* **TASK TO COMPLETE**
Copy, from the entries below, each line where the word "work" can be found.

(Records drawn from a dataset)
Calculated properties

* the gas-phase ion-pair formation e⁻ + BCl2(NMe2) → BCl(NMe2)⁺ + Cl⁻ + e⁻: r2SCAN-D4//ωB97X-D3(BJ) (remark: not checked against measurements) thermochemical threshold at 0 K 7.97 eV
* gas-phase dissociative electron attachment e⁻ + Ti(OEt)4 → Ti(OEt)3 + OEt⁻: ωB97M-V//ωB97X-D3(BJ) (remark: not checked against measurements) thermochemical threshold at 0 K 2.30 eV
* gas-phase dissociative electron attachment e⁻ + ZnHMe → ZnH + CH3⁻: r2SCAN-D4//ωB97X-D3(BJ) (remark: not checked against measurements) thermochemical threshold at 0 K 3.04 eV
* Br⁻ formation from gaseous RuOBr2 by electron-induced ion-pair dissociation, leaving RuOBr⁺: r2SCAN-D4//ωB97X-D3(BJ) (remark: not checked against measurements; a ground state's spin is unsure) thermochemical threshold at 0 K 9.04 eV
* gas-phase dissociative ionization e⁻ + SnCl3(StBu) → SnCl2(StBu) + Cl⁺ + 2 e⁻: r2SCAN-D4//ωB97X-D3(BJ) (remark: not checked against measurements) thermochemical threshold at 0 K 16.53 eV
* gas-phase dissociative ionization e⁻ + ZrCp(OH)3 → ZrCp(OH)2⁺ + OH + 2 e⁻: r2SCAN-D4//ωB97X-D3(BJ) (remark: not checked against measurements) thermochemical threshold at 0 K 10.93 eV
* the gas-phase dissociative electron attachment e⁻ + tBuNHNH2 → (CH3)3CNNH2 + H⁻, parent molecule: tert-butylhydrazine: ωB97M-V//ωB97X-D3(BJ) (remark: not checked against measurements) thermochemical threshold at 0 K 2.60 eV
* gas-phase dissociative attachment (e + W(CO)(NO) → CO + W(NO)⁻): r2SCAN-D4//ωB97X-D3(BJ) (remark: not checked against measurements; a ground state's spin is unsure) thermochemical threshold at 0 K 0.46 eV
* gas-phase dissociative ionization e⁻ + ZnMe(NSi2H6) → ZnMe + NSi2H6⁺ (rearranged) + 2 e⁻: CCSD(T)//ωB97X-D3(BJ) (remark: not checked against measurements) thermochemical threshold at 0 K 10.09 eV
* gas-phase reaction e + CF3CHFCHF2 → CHF2CHCF3 + F⁺ + 2e, parent molecule: 1,1,1,2,3,3-hexafluoropropane: r2SCAN-D4//ωB97X-D3(BJ) thermochemical threshold at 0 K 22.02 eV
* the gas-phase dissociative electron attachment e⁻ + InCl3(OH2) → InCl2(OH2)⁻ + Cl: PBE0-D3(BJ)//ωB97X-D3(BJ) (remark: not checked against measurements) thermochemical threshold at 0 K 0.65 eV
* gas-phase electron–BH2(CO) collision process yielding the BH(CO)⁺ fragment ion, a neutral H atom and 2 free electrons: PBE0-D3(BJ)//ωB97X-D3(BJ) (remark: not checked against measurements) thermochemical threshold at 0 K 13.09 eV
* Ga(NH2)⁺ + NH2 + 2e⁻ channel in electron ionization of gas-phase Ga(NH2)2: PBE0-D3(BJ)//ωB97X-D3(BJ) (remark: not checked against measurements) thermochemical threshold at 0 K 10.08 eV
* gas-phase ionizing electron–Mo(O)HCl collision yielding O + MoHCl⁺ + 2e with the ion in a rearranged structure: PBE0-D3(BJ)//ωB97X-D3(BJ) (remark: not checked against measurements) thermochemical threshold at 0 K 14.51 eV
* gas-phase dissociative ionization e⁻ + TaCl4(OiPr) → TaCl3(OiPr)⁺ + Cl + 2 e⁻: r2SCAN-D4//ωB97X-D3(BJ) (remark: not checked against measurements) thermochemical threshold at 0 K 10.17 eV
* H⁻ formation from gaseous C2HF3 by electron-induced ion-pair dissociation, leaving C2F3⁺, parent molecule: trifluoroethylene: CCSD(T)//ωB97X-D3(BJ) (remark: not checked against measurements; a ground state's spin is unsure) thermochemical threshold at 0 K 14.41 eV
* gas-phase dissociative electron attachment e⁻ + MoO2Cl(NEt2) → MoOCl(NEt2) + O⁻: ωB97M-V//ωB97X-D3(BJ) (remark: not checked against measurements; a ground state's spin is unsure) thermochemical threshold at 0 K 4.80 eV
* gas-phase dissociative electron attachment e⁻ + SiMe3(OEt) → SiMe3 + OEt⁻: CCSD(T)//ωB97X-D3(BJ) (remark: not checked against measurements) thermochemical threshold at 0 K 3.46 eV
* the gas-phase ion-pair formation e⁻ + SiHF2I → SiHFI⁺ + F⁻ + e⁻: CCSD(T)//ωB97X-D3(BJ) (remark: not checked against measurements) thermochemical threshold at 0 K 11.06 eV
* the gas-phase dissociative ionization e⁻ + AlMe2(GeH3) → AlMe2 + GeH3⁺ + 2 e⁻: B2GP-PLYP-D3(BJ)//ωB97X-D3(BJ) (remark: not checked against measurements) thermochemical threshold at 0 K 10.90 eV
* gas-phase DEA reaction GaF2Br + e⁻ → GaF2 + Br⁻: B2GP-PLYP-D3(BJ)//ωB97X-D3(BJ) (remark: not checked against measurements) thermochemical threshold at 0 K 0.32 eV
* gas-phase dissociative ionization e⁻ + BCl3(SMe2) → BCl2(SMe2) + Cl⁺ + 2 e⁻: PBE0-D3(BJ)//ωB97X-D3(BJ) (remark: not checked against measurements) thermochemical threshold at 0 K 17.59 eV
* gas-phase dissociative ionization e⁻ + AlCl(OEt) → AlCl + OEt⁺ (rearranged) + 2 e⁻: PBE0-D3(BJ)//ωB97X-D3(BJ) (remark: not checked against measurements) thermochemical threshold at 0 K 9.14 eV
* the gas-phase dissociative ionization e⁻ + Ni(PF3)4 → Ni(PF3)3 + PF3⁺ + 2 e⁻: ωB97M-V//ωB97X-D3(BJ) (remark: not checked against measurements) thermochemical threshold at 0 K 12.85 eV
* the gas-phase dissociative ionization e⁻ + Ru(O)H2 → RuH2 + O⁺ + 2 e⁻: r2SCAN-D4//ωB97X-D3(BJ) (remark: not checked against measurements) thermochemical threshold at 0 K 19.19 eV
* gas-phase ion-pair formation e⁻ + In(OMe) → In⁺ + OCH3⁻ + e⁻: r2SCAN-D4//ωB97X-D3(BJ) (remark: not checked against measurements) thermochemical threshold at 0 K 7.80 eV
* gas-phase DEA channel AlCl3(OH2) + e⁻ → AlCl2(OH2)⁻ (as loosely bound fragments) + Cl: PBE0-D3(BJ)//ωB97X-D3(BJ) (remark: not checked against measurements) thermochemical threshold at 0 K 3.24 eV
* the gas-phase dissociative electron attachment e⁻ + Nb(vinyl)Cl4 → Nb(vinyl)Cl3 + Cl⁻: PBE0-D3(BJ)//ωB97X-D3(BJ) (remark: not checked against measurements) thermochemical threshold at 0 K -0.41 eV
* gas-phase DEA reaction RhH(OAc)2 + e⁻ → Rh(OAc)2 + H⁻: B2GP-PLYP-D3(BJ)//ωB97X-D3(BJ) (remark: not checked against measurements) thermochemical threshold at 0 K 2.06 eV
* the gas-phase dissociative ionization e⁻ + Zn(NHtBu)2 → Zn(NHtBu)⁺ + NHtBu + 2 e⁻: B2GP-PLYP-D3(BJ)//ωB97X-D3(BJ) (remark: not checked against measurements) thermochemical threshold at 0 K 10.74 eV
* gas-phase dissociative ionization e⁻ + YCp3 → YCp2 + Cp⁺ + 2 e⁻: B2GP-PLYP-D3(BJ)//ωB97X-D3(BJ) (remark: not checked against measurements) thermochemical threshold at 0 K 12.43 eV
* gas-phase dissociative ionization e⁻ + AlH2Et → AlH2 + C2H5⁺ + 2 e⁻: PBE0-D3(BJ)//ωB97X-D3(BJ) (remark: not checked against measurements) thermochemical threshold at 0 K 11.24 eV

We ran HSE06 on a Si4C(110) slab (I4_1/amd) (9.9 Å film) and found that its density of states within about 0.2 eV of the Fermi level is 0.163 states/eV per atom.

We ran r²SCAN on the Va_Pt⁰ defect (next to 2 S and 4 Se) in a sheet of Pt2SSe3 (24-atom cell, from the pure elements) and found that its formation energy is 3.9 eV.

We ran r²SCAN on ZrTa2Al4 (I4/mmm) and found that its formation energy is -0.4 eV per atom.

When a Pd2PtSn2(100) slab (Cmc2_1) (8.6 Å film) is calculated with LDA, the work function is 4.8 eV.

When a Na3H2I(010) slab (Immm) (9.4 Å film) is calculated with HISS, the ionization energy is 5.9 eV.

We ran vdW-DF2 on MgAu2Ga (P6_3/mmc) and found that its density of states within about 0.4 eV of the Fermi level is 0.226 states/eV per atom.

We ran r²SCAN on Pd substituting for Sc in rock-salt ScS (Fm-3m) (1 in 16) and found that its density of states within about 0.4 eV of the Fermi level is 0.502 states/eV per atom.

When the Va_Sc⁰ defect (next to 1 C and 2 N) in Sc4CN (P2/m) (24-atom cell) is calculated with HSE06, the density of states within about 0.4 eV of the Fermi level is 0.494 states/eV per atom.

When the Pt_Pd defect (site 1 of 3) in Pd3Ni5Ge4 (Pm) (1 in 6) is calculated with GGA-PBEsol, the density of states within about 0.4 eV of the Fermi level is 0.496 states/eV per atom.

When a CsNaCd2Sb2(11-20) slab (P-3m1) (7.3 Å film) is calculated with r²SCAN, the electron affinity is 3.4 eV.

We ran HSE06 on Ga substituting for Co in CoB2O4 (C2/c) (12.5% Ga) (remark: not the ground state) and found that its theoretical gap between filled and empty levels is 0.884 eV, its net spin moment of the cell is 20 μB and its largest spin moment on one atom is 2.723 μB.

We ran PBEsol+DMFT on ScTa4Fe5 (P4/mmm) and found that its largest lasting moment of a d shell in the paramagnet is 0.874 μB, its largest instantaneous moment of a d shell is 1.847 μB and its mass enhancement of the quasiparticles is 1.889.

We ran r²SCAN on a neutral Se-on-In antisite in In2TeSe (R-3m) (28-atom cell) and found that its mean outward shift of the defect site's first shell of neighbours is 0.108 Å and its largest shift of a host atom is 0.205 Å.

We ran r2SCAN+D3(BJ) on Cl substituting for O (next to 1 Ge) in Ba2MgGe2O7 (P-421m) (1 in 14) and found that its theoretical widest gap near the Fermi level is 2.800 eV and its theoretical gap between filled and empty levels is 0.624 eV.

We ran r2SCAN+rVV10 on Ag substituting for Mn in MnZn2WO6 (R3) (1 in 4) (remark: not the ground state; doubtful: it includes the strain energy of another functional's geometry) and found that its substitution energy is 4.0 eV.

When ScGa11Ge6O30 (P1) is calculated with r2SCAN+rVV10 (remark: doubtful: it includes the strain energy of another functional's geometry), the formation energy is -2.1 eV per atom.

When the (110) surface of Mg2AuAg (Fm-3m) (13.9 Å film) is calculated with vdW-DF-cx, the work function is 4.2 eV.

When the (11-20) surface of CrZrCN (R3m) (9.4 Å film) is calculated with GGA-PBEsol (remark: not the ground state; doubtful), the surface energy is 2.5 J/m².

When CdInPSe (R3m) is calculated with MACE-MPA-0 (machine-learned potential), the elastic constant C44 is 15.71 GPa, the Poisson's ratio (Hill average) is 0.342, the longitudinal speed of sound in a polycrystal is 3.917 km/s, the transverse speed of sound in a polycrystal is 1.921 km/s and the elastic Debye temperature is 211.7 K.

We ran LDA on a Cd3S2Te(10-10) slab (P6_3mc) (11.1 Å film) (remark: doubtful: it includes the strain energy of another functional's geometry) and found that its surface energy is 0.3 J/m².

We ran GGA-PBEsol on a Ta2VFe3(10-10) slab (P6_3/mmc) (4.2 Å film) and found that its magnetic moment is 0.8 μB per atom.

We ran GGA-PBEsol on the Va_In⁰ defect (9-fold site) in Ni3AuIn2 (P-6m2) (36-atom cell, from the pure elements) and found that its formation energy is 3.0 eV.

When Al3BP4 (Cm) is calculated with rev-vdW-DF2, the formation energy is -0.5 eV per atom.

When Al2NP (Pmc2_1) is calculated with r2SCAN+D3(BJ)-ATM, the formation energy is -1.0 eV per atom.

r2SCAN+rVV10 run on Rb2CaCdAs2 [P-4m2, no. 115] finished: As 4p electron count per atom (filled states) = 4.8, VBM-referenced center of mass of the occupied As 4p partial DOS = -0.91 eV
DFT (r2SCAN) run on La11Ir4In9 [Cmmm, no. 65] finished: La 5d electron count per atom (filled states) = 2.2, centre of gravity of the occupied La 5d states with respect to the Fermi energy = -2.09 eV, La 4f electron count per atom (filled states) = 0.2, centre of gravity of the occupied La 4f states with respect to the Fermi energy = -1.49 eV, Ir 5d electron count per atom (filled states) = 8.0, centre of gravity of the occupied Ir 5d states with respect to the Fermi energy = -2.35 eV
r2SCAN+rVV10 run on LiSrTmCl6 [P-31c, no. 163] finished: Tm 5d electron count per atom (filled states) = 1.7, Cl 3p electron count per atom (filled states) = 5.6, VBM-referenced center of mass of the occupied Cl 3p partial DOS = -1.12 eV
r2SCAN+rVV10 run on SiS2-type beryllium chloride finished: Cl 3p electron count per atom (filled states) = 5.3, VBM-referenced center of mass of the occupied Cl 3p partial DOS = -1.75 eV
r2SCAN+rVV10 run on C17H9ClO3 [P-1, no. 2] finished: Cl 3p electron count per atom (filled states) = 5.0, VBM-referenced center of mass of the occupied Cl 3p partial DOS = -3.13 eV
DFT (r2SCAN) run on Pr6N3S4Cl [Pnma, no. 62] finished: Pr 5d electron count per atom (filled states) = 1.7, VBM-referenced center of mass of the occupied Pr 5d partial DOS = -2.41 eV, N 2p electron count per atom (filled states) = 4.0, VBM-referenced center of mass of the occupied N 2p partial DOS = -1.09 eV, S 3p electron count per atom (filled states) = 4.7, VBM-referenced center of mass of the occupied S 3p partial DOS = -2.03 eV
r2SCAN+U run on V3W(PO4)6 [P1] finished: O 2p electron count per atom (filled states) = 5.0, VBM-referenced center of mass of the occupied O 2p partial DOS = -4.09 eV
DFT (r2SCAN) run on Hf5ZrN3 [C2/m] finished: Hf 5d electron count per atom (filled states) = 2.8, centre of gravity of the occupied Hf 5d states with respect to the Fermi energy = -2.36 eV, Zr 4d electron count per atom (filled states) = 2.8, centre of gravity of the occupied Zr 4d states with respect to the Fermi energy = -2.29 eV, N 2p electron count per atom (filled states) = 4.1, centre of gravity of the occupied N 2p states with respect to the Fermi energy = -5.25 eV
DFT (r2SCAN) run on ordered BaIn0.25Ga0.75 [Pmm2, no. 25] finished: Ba 5p electron count per atom (filled states) = 6.0, centre of gravity of the occupied Ba 5p states with respect to the Fermi energy = -14.13 eV, In 5s electron count per atom (filled states) = 1.4, centre of gravity of the occupied In 5s states with respect to the Fermi energy = -5.15 eV, In 5p electron count per atom (filled states) = 2.8, centre of gravity of the occupied In 5p states with respect to the Fermi energy = -1.43 eV
DFT (r2SCAN) run on NbRu6Ga5 [Cmmm, no. 65] finished: Nb 4d electron count per atom (filled states) = 3.9, centre of gravity of the occupied Nb 4d states with respect to the Fermi energy = -3.23 eV, Ru 4d electron count per atom (filled states) = 7.4, centre of gravity of the occupied Ru 4d states with respect to the Fermi energy = -2.20 eV, Ga 4s electron count per atom (filled states) = 1.0, centre of gravity of the occupied Ga 4s states with respect to the Fermi energy = -7.43 eV
DFT (r2SCAN) run on ZnInAlF6 [Imma, no. 74] finished: Zn 3d electron count per atom (filled states) = 10, VBM-referenced center of mass of the occupied Zn 3d partial DOS = -3.44 eV, In 5s electron count per atom (filled states) = 1.9, VBM-referenced center of mass of the occupied In 5s partial DOS = -0.82 eV, In 5p electron count per atom (filled states) = 0.4, VBM-referenced center of mass of the occupied In 5p partial DOS = -3.10 eV
r2SCAN+rVV10 run on InGaTe3 [P21/c, no. 14] finished: Te 5s electron count per atom (filled states) = 1.7, VBM-referenced center of mass of the occupied Te 5s partial DOS = -10.72 eV, Te 5p electron count per atom (filled states) = 4.3, VBM-referenced center of mass of the occupied Te 5p partial DOS = -2.25 eV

Computed values

When a Ga atom (bonded to 5 O; to 4 O without the defect; 3.26 Å from the defect) at an O vacancy (charge +2; the missing O was bonded to 3 Ga; nearest metals Ga at 2.5 Å, Ga at 2.7 Å, Ga at 3.3 Å, Zn at 3.3 Å and Zn at 3.4 Å) in amorphous In-Ga-Zn-O (In:Ga:Zn = 1:2:1) is calculated with LAK on r²SCAN geometries (remark: such values missed their lab check; a learned potential made the glass; includes a lasting rearrangement of the glass), the ⁷¹Ga NMR quadrupolar coupling parameter C_Q is 22.8 MHz.
We ran r2SCAN meta-GGA on a Ga atom (bonded to 6 O at 1.87 to 2.13 Å) in amorphous indium-gallium oxide (1:2 In:Ga) (pristine structure from quench run 2) (remark: such values missed their lab check; a learned potential made the glass) and found that its ⁷¹Ga NMR quadrupolar coupling parameter C_Q is -24.8 MHz and its electric field gradient asymmetry parameter is 0.25.
When a Ga atom (with a share of the trapped electrons; neighbours O at 1.85, 1.93 and 1.97 Å; nearest metal Zn at 2.42 Å; 1.53 Å from the defect) at an O vacancy (charge 0; the missing O was bonded to 1 Ga and 3 Zn; nearest metals Ga at 1.5 Å, Zn at 1.5 Å, Zn at 2.6 Å, Zn at 2.7 Å and Ga at 3.6 Å) in InGaZnO₄ in the amorphous phase is calculated with LAK on r²SCAN geometries (remark: such values missed their lab check; a learned potential made the glass), the ⁷¹Ga NMR quadrupolar coupling parameter C_Q is -31.3 MHz and the electric field gradient asymmetry parameter is 0.52.
We ran LAK on r²SCAN geometries on a Ga atom (bonded to 4 O; 2.42 Å from the defect) at an O vacancy (charge 0; the missing O was bonded to 3 Ga; nearest metals Ga at 1.6 Å, Ga at 1.7 Å, Ga at 2.4 Å, Ga at 2.8 Å and Zn at 3.1 Å) in amorphous gallium-zinc oxide (2:1 Ga:Zn) (remark: such values missed their lab check; a learned potential made the glass; includes a lasting rearrangement of the glass) and found that its ⁷¹Ga NMR quadrupolar coupling parameter C_Q is -17.4 MHz.
We ran r2SCAN meta-GGA on a Ga atom (bonded to 4 O at 1.78 to 1.89 Å) in amorphous gallium-zinc oxide (1:1 Ga:Zn) (pristine structure from quench run 1) (remark: such values missed their lab check; a learned potential made the glass) and found that its ⁷¹Ga NMR quadrupolar coupling parameter C_Q is -20.7 MHz and its electric field gradient asymmetry parameter is 0.78.
When a Ga atom (bonded to 4 O and 1 H; to 4 O without the defect; 1.87 Å from the defect) at an O vacancy holding two H (charge 0; as two H on metals; the missing O was bonded to 3 Ga; nearest metals Ga at 1.6 Å, Ga at 1.8 Å, Ga at 2.7 Å, Ga at 2.8 Å and Ga at 3.4 Å) in Ga₂O₃ in the amorphous phase is calculated with HSE06 on r²SCAN geometries (remark: such values missed their lab check; a learned potential made the glass), the ⁷¹Ga NMR quadrupolar coupling parameter C_Q is 25.7 MHz.
When a Ga atom (bonded to 4 O; 3.94 Å from the defect) at interstitial H (charge -1; as H on metal; nearest metals Ga at 1.5 Å, Zn at 2.6 Å, Ga at 3.0 Å, Ga at 3.0 Å and Ga at 3.1 Å) in amorphous In-Ga-Zn oxide (In:Ga:Zn = 1:3:2) is calculated with LAK on r²SCAN geometries (remark: such values missed their lab check; a learned potential made the glass; usually not the lowest form at this charge), the ⁷¹Ga NMR quadrupolar coupling parameter C_Q is -19.8 MHz.
We ran LAK on r²SCAN geometries on a Ga atom (bonded to 5 O at 1.86 to 2.13 Å) in amorphous In-Ga-Zn oxide (In:Ga:Zn = 3:1:1) (defect-free, quenched sample 1) (remark: such values missed their lab check; a learned potential made the glass) and found that its ⁷¹Ga NMR quadrupolar coupling parameter C_Q is 11.8 MHz.
When a Ga atom (bonded to 5 O at 1.86 to 2.30 Å) in amorphous In-Ga oxide (In:Ga = 2:1) (defect-free, quenched sample 1) is calculated with HSE06 on r²SCAN geometries (remark: such values missed their lab check; a learned potential made the glass), the ⁷¹Ga NMR quadrupolar coupling parameter C_Q is -23.1 MHz.
When a Ga atom (bonded to 5 O at 1.85 to 2.18 Å) in amorphous In-Ga oxide (In:Ga = 1:1) (defect-free, quenched sample 2) is calculated with HSE06 on r²SCAN geometries (remark: such values missed their lab check; a learned potential made the glass; the sign means little, as η is near 1), the ⁷¹Ga NMR quadrupolar coupling parameter C_Q is -22.4 MHz.
When a Ga atom (bonded to 4 O; 2.59 Å from the defect) at interstitial H (charge +1; as a hydroxyl; nearest metals In at 2.6 Å, Ga at 2.6 Å, In at 2.8 Å, In at 3.1 Å and In at 3.1 Å) in amorphous In-Ga-Zn oxide (In:Ga:Zn = 3:2:1) is calculated with HSE06 on r²SCAN geometries (remark: such values missed their lab check; a learned potential made the glass; includes a lasting rearrangement of the glass), the ⁷¹Ga NMR quadrupolar coupling parameter C_Q is 19.2 MHz.
When a Ga atom (bonded to 4 O and 1 H; to 4 O without the defect; 1.87 Å from the defect) at an O vacancy holding two H (charge 0; as two H on metals; the missing O was bonded to 3 In and 1 Zn; nearest metals Zn at 2.1 Å, In at 2.2 Å, In at 2.3 Å, In at 2.5 Å and Zn at 3.1 Å) in amorphous In-Ga-Zn-O (In:Ga:Zn = 4:2:3) is calculated with r2SCAN meta-GGA (remark: such values missed their lab check; a learned potential made the glass), the ⁷¹Ga NMR quadrupolar coupling parameter C_Q is -7.2 MHz and the electric field gradient asymmetry parameter is 0.73.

* **FINAL ANSWER**
When a Pd2PtSn2(100) slab (Cmc2_1) (8.6 Å film) is calculated with LDA, the work function is 4.8 eV.
When the (110) surface of Mg2AuAg (Fm-3m) (13.9 Å film) is calculated with vdW-DF-cx, the work function is 4.2 eV.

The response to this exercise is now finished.